> **What the exercise asks**: Output the full listing exactly.

> **The records**:

| Nb-on-Ti substitute | +1 | 0.09 | −1.42 | 0.06 |
| Nb-on-Ti substitute | 0 | 0.84 | −0.67 | 0.06 |
| Nb-on-Ti substitute | −1 | 1.59 | 0.08 | 0.16 |
| H interstitial | +1 | 1.65 | 0.44 | 0.07 |
| H interstitial | 0 | 2.27 | 1.07 | 0.07 |
| H interstitial | −1 | 3.04 | 1.84 | 0.31 |

These are for a Fermi level at the valence band's top. A value that stays negative at the crystal's own Fermi level means that the dopant would alloy with it, or form a compound that wasn't counted.

Each dopant's formation energy against the Fermi level, in the lowest of the charge states that gave an energy, under O-rich and O-poor conditions. A line's slope is the charge, and a dot is a transition level. Each dopant is as rich as its element and the binaries that were calculated allow, and its subscript is the site that it takes, or i between the sites. The dotted line is the Fermi level at which the undoped crystal is neutral at 600 K. Lines above 2.5 eV or below −1.7 eV are cut off.

| Dopant | Transition levels (eV above the valence band's top) |
|---|---|
| Ga-on-Ru substitute | (0/−1) at 0.48 ± 0.11 |
| Al-on-Ge substitute | (+1/−1) at 0.44 ± 0.25; at +1 a hole is mainly on a host Ru |
| Ga-on-Ti substitute | (+1/0) at 0.39 ± 0.11; (0/−1) at 0.56 ± 0.05; at +1 a hole is mainly on a host Ru |
| Nb-on-Ru substitute | (+1/0) at 0.74 ± 0.11 |
| Ag-on-Sr substitute | (+1/0) at 0.34 ± 0.12; (0/−1) at 0.44 ± 0.06; at +1 a hole is mainly on a host Ru |
| Nb-on-Ti substitute | (+1/−1) at 0.75 ± 0.08; at −1 an electron is mainly on a host Ru |
| H interstitial | (+1/0) at 0.63 ± 0.08; (0/−1) at 0.77 ± 0.30; at −1 an electron is mainly on a host Ru |

Each dopant's transition levels in the gap, as black bars, with the charge that it takes for a Fermi level between them. Only some charges were tried, so a level can be missing, most of all for a dear defect. One without a bar keeps one of those charges across the gap, and a range too narrow for a label has none.

### What doping would give

For each dopant the neutrality of the crystal was solved again, with 1.0×10¹⁸ of its atoms per cm³ put in whether or not they would dissolve. The native defects reach equilibrium with them at 600 K, and all are then frozen and cooled to 300 K. Where native defects are cheap they take up a dopant's charge, and the carriers stay near the undoped crystal's, which has 4.1×10¹⁴ holes and 1.1×10⁸ electrons per cm³ when O-rich and 1.1×10¹⁰ holes and 4.3×10¹² electrons per cm³ when O-poor.

| Dopant | Condition | Fermi level at 600 K (eV) | Commonest native defect (cm⁻³) | Fermi level at 300 K (eV) | Free holes (cm⁻³) | Free electrons (cm⁻³) | Self-trapped carriers (cm⁻³) | The sought free carrier, middle 68% of 150 draws from the error bars |
|---|---|---|---|---|---|---|---|---|
| Ga-on-Ru substitute | O-rich | 0.25 | Ge-on-Ru antisite, 2.9×10²¹ | 0.34 | 4.1×10¹⁴ | 1.1×10⁸ | not calculated | holes, 8.5×10¹⁵ to 2.2×10²⁰ |
| Ga-on-Ru substitute | O-poor | 0.61 | Ge-on-Ru antisite, 2.9×10²¹ | 0.61 | 1.1×10¹⁰ | 4.2×10¹² | not calculated | holes, 3.7×10⁷ to 3.9×10¹² |
| Al-on-Ge substitute | O-rich | 0.25 | Ge-on-Ru antisite, 2.9×10²¹ | 0.34 | 4.1×10¹⁴ | 1.1×10⁸ | not calculated | holes, 1.2×10¹⁶ to 4.3×10²⁰ |
| Al-on-Ge substitute | O-poor | 0.61 | Ge-on-Ru antisite, 2.9×10²¹ | 0.61 | 1.1×10¹⁰ | 4.1×10¹² | not calculated | holes, 3.3×10⁷ to 1.9×10¹³ |
| Ga-on-Ti substitute | O-rich | 0.25 | Ge-on-Ru antisite, 2.9×10²¹ | 0.34 | 4.1×10¹⁴ | 1.1×10⁸ | not calculated | holes, 1.2×10¹⁶ to 4.3×10²⁰ |
| Ga-on-Ti substitute | O-poor | 0.61 | Ge-on-Ru antisite, 2.9×10²¹ | 0.61 | 1.1×10¹⁰ | 4.2×10¹² | not calculated | holes, 3.3×10⁷ to 1.7×10¹³ |
| Nb-on-Ru substitute | O-rich | 0.25 | Ge-on-Ru antisite, 2.9×10²¹ | 0.34 | 4.1×10¹⁴ | 1.1×10⁸ | not calculated | electrons, 1.1×10² to 4.0×10⁶ |
| Nb-on-Ru substitute | O-poor | 0.61 | Ge-on-Ru antisite, 2.9×10²¹ | 0.61 | 1.1×10¹⁰ | 4.4×10¹² | not calculated | electrons, 2.7×10⁹ to 1.4×10¹⁵ |
| Ag-on-Sr substitute | O-rich | 0.25 | Ge-on-Ru antisite, 2.9×10²¹ | 0.34 | 4.1×10¹⁴ | 1.1×10⁸ | not calculated | holes, 1.2×10¹⁶ to 4.3×10²⁰ |
| Ag-on-Sr substitute | O-poor | 0.61 | Ge-on-Ru antisite, 2.9×10²¹ | 0.61 | 1.1×10¹⁰ | 4.1×10¹² | not calculated | holes, 3.3×10⁷ to 1.7×10¹³ |
| Nb-on-Ti substitute | O-rich | 0.25 | Ge-on-Ru antisite, 2.9×10²¹ | 0.34 | 4.1×10¹⁴ | 1.1×10⁸ | not calculated | electrons, 1.1×10² to 4.0×10⁶ |
| Nb-on-Ti substitute | O-poor | 0.61 | Ge-on-Ru antisite, 2.9×10²¹ | 0.61 | 1.1×10¹⁰ | 4.4×10¹² | not calculated | electrons, 2.7×10⁹ to 1.4×10¹⁵ |
| H interstitial | O-rich | 0.25 | Ge-on-Ru antisite, 2.9×10²¹ | 0.34 | 4.1×10¹⁴ | 1.1×10⁸ | not calculated | electrons, 1.1×10² to 4.0×10⁶ |
| H interstitial | O-poor | 0.61 | Ge-on-Ru antisite, 2.9×10²¹ | 0.61 | 1.1×10¹⁰ | 4.3×10¹² | not calculated | electrons, 2.7×10⁹ to 1.4×10¹⁵ |

### Limits

Each dopant was tried on one site, from one start for each charge, and all of hydrogen's charges started from its neutral structure. One that would rather sit elsewhere, or pair with a native defect, could compensate itself, and that wasn't tested. The error bars leave out the cell's size and the functional.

> **Exercise response**:
| Nb-on-Ti substitute | +1 | 0.09 | −1.42 | 0.06 |
| Nb-on-Ti substitute | 0 | 0.84 | −0.67 | 0.06 |
| Nb-on-Ti substitute | −1 | 1.59 | 0.08 | 0.16 |
| H interstitial | +1 | 1.65 | 0.44 | 0.07 |
| H interstitial | 0 | 2.27 | 1.07 | 0.07 |
| H interstitial | −1 | 3.04 | 1.84 | 0.31 |

These are for a Fermi level at the valence band's top. A value that stays negative at the crystal's own Fermi level means that the dopant would alloy with it, or form a compound that wasn't counted.

Each dopant's formation energy against the Fermi level, in the lowest of the charge states that gave an energy, under O-rich and O-poor conditions. A line's slope is the charge, and a dot is a transition level. Each dopant is as rich as its element and the binaries that were calculated allow, and its subscript is the site that it takes, or i between the sites. The dotted line is the Fermi level at which the undoped crystal is neutral at 600 K. Lines above 2.5 eV or below −1.7 eV are cut off.

| Dopant | Transition levels (eV above the valence band's top) |
|---|---|
| Ga-on-Ru substitute | (0/−1) at 0.48 ± 0.11 |
| Al-on-Ge substitute | (+1/−1) at 0.44 ± 0.25; at +1 a hole is mainly on a host Ru |
| Ga-on-Ti substitute | (+1/0) at 0.39 ± 0.11; (0/−1) at 0.56 ± 0.05; at +1 a hole is mainly on a host Ru |
| Nb-on-Ru substitute | (+1/0) at 0.74 ± 0.11 |
| Ag-on-Sr substitute | (+1/0) at 0.34 ± 0.12; (0/−1) at 0.44 ± 0.06; at +1 a hole is mainly on a host Ru |
| Nb-on-Ti substitute | (+1/−1) at 0.75 ± 0.08; at −1 an electron is mainly on a host Ru |
| H interstitial | (+1/0) at 0.63 ± 0.08; (0/−1) at 0.77 ± 0.30; at −1 an electron is mainly on a host Ru |

Each dopant's transition levels in the gap, as black bars, with the charge that it takes for a Fermi level between them. Only some charges were tried, so a level can be missing, most of all for a dear defect. One without a bar keeps one of those charges across the gap, and a range too narrow for a label has none.

### What doping would give

For each dopant the neutrality of the crystal was solved again, with 1.0×10¹⁸ of its atoms per cm³ put in whether or not they would dissolve. The native defects reach equilibrium with them at 600 K, and all are then frozen and cooled to 300 K. Where native defects are cheap they take up a dopant's charge, and the carriers stay near the undoped crystal's, which has 4.1×10¹⁴ holes and 1.1×10⁸ electrons per cm³ when O-rich and 1.1×10¹⁰ holes and 4.3×10¹² electrons per cm³ when O-poor.

| Dopant | Condition | Fermi level at 600 K (eV) | Commonest native defect (cm⁻³) | Fermi level at 300 K (eV) | Free holes (cm⁻³) | Free electrons (cm⁻³) | Self-trapped carriers (cm⁻³) | The sought free carrier, middle 68% of 150 draws from the error bars |
|---|---|---|---|---|---|---|---|---|
| Ga-on-Ru substitute | O-rich | 0.25 | Ge-on-Ru antisite, 2.9×10²¹ | 0.34 | 4.1×10¹⁴ | 1.1×10⁸ | not calculated | holes, 8.5×10¹⁵ to 2.2×10²⁰ |
| Ga-on-Ru substitute | O-poor | 0.61 | Ge-on-Ru antisite, 2.9×10²¹ | 0.61 | 1.1×10¹⁰ | 4.2×10¹² | not calculated | holes, 3.7×10⁷ to 3.9×10¹² |
| Al-on-Ge substitute | O-rich | 0.25 | Ge-on-Ru antisite, 2.9×10²¹ | 0.34 | 4.1×10¹⁴ | 1.1×10⁸ | not calculated | holes, 1.2×10¹⁶ to 4.3×10²⁰ |
| Al-on-Ge substitute | O-poor | 0.61 | Ge-on-Ru antisite, 2.9×10²¹ | 0.61 | 1.1×10¹⁰ | 4.1×10¹² | not calculated | holes, 3.3×10⁷ to 1.9×10¹³ |
| Ga-on-Ti substitute | O-rich | 0.25 | Ge-on-Ru antisite, 2.9×10²¹ | 0.34 | 4.1×10¹⁴ | 1.1×10⁸ | not calculated | holes, 1.2×10¹⁶ to 4.3×10²⁰ |
| Ga-on-Ti substitute | O-poor | 0.61 | Ge-on-Ru antisite, 2.9×10²¹ | 0.61 | 1.1×10¹⁰ | 4.2×10¹² | not calculated | holes, 3.3×10⁷ to 1.7×10¹³ |
| Nb-on-Ru substitute | O-rich | 0.25 | Ge-on-Ru antisite, 2.9×10²¹ | 0.34 | 4.1×10¹⁴ | 1.1×10⁸ | not calculated | electrons, 1.1×10² to 4.0×10⁶ |
| Nb-on-Ru substitute | O-poor | 0.61 | Ge-on-Ru antisite, 2.9×10²¹ | 0.61 | 1.1×10¹⁰ | 4.4×10¹² | not calculated | electrons, 2.7×10⁹ to 1.4×10¹⁵ |
| Ag-on-Sr substitute | O-rich | 0.25 | Ge-on-Ru antisite, 2.9×10²¹ | 0.34 | 4.1×10¹⁴ | 1.1×10⁸ | not calculated | holes, 1.2×10¹⁶ to 4.3×10²⁰ |
| Ag-on-Sr substitute | O-poor | 0.61 | Ge-on-Ru antisite, 2.9×10²¹ | 0.61 | 1.1×10¹⁰ | 4.1×10¹² | not calculated | holes, 3.3×10⁷ to 1.7×10¹³ |
| Nb-on-Ti substitute | O-rich | 0.25 | Ge-on-Ru antisite, 2.9×10²¹ | 0.34 | 4.1×10¹⁴ | 1.1×10⁸ | not calculated | electrons, 1.1×10² to 4.0×10⁶ |
| Nb-on-Ti substitute | O-poor | 0.61 | Ge-on-Ru antisite, 2.9×10²¹ | 0.61 | 1.1×10¹⁰ | 4.4×10¹² | not calculated | electrons, 2.7×10⁹ to 1.4×10¹⁵ |
| H interstitial | O-rich | 0.25 | Ge-on-Ru antisite, 2.9×10²¹ | 0.34 | 4.1×10¹⁴ | 1.1×10⁸ | not calculated | electrons, 1.1×10² to 4.0×10⁶ |
| H interstitial | O-poor | 0.61 | Ge-on-Ru antisite, 2.9×10²¹ | 0.61 | 1.1×10¹⁰ | 4.3×10¹² | not calculated | electrons, 2.7×10⁹ to 1.4×10¹⁵ |

### Limits

Each dopant was tried on one site, from one start for each charge, and all of hydrogen's charges started from its neutral structure. One that would rather sit elsewhere, or pair with a native defect, could compensate itself, and that wasn't tested. The error bars leave out the cell's size and the functional.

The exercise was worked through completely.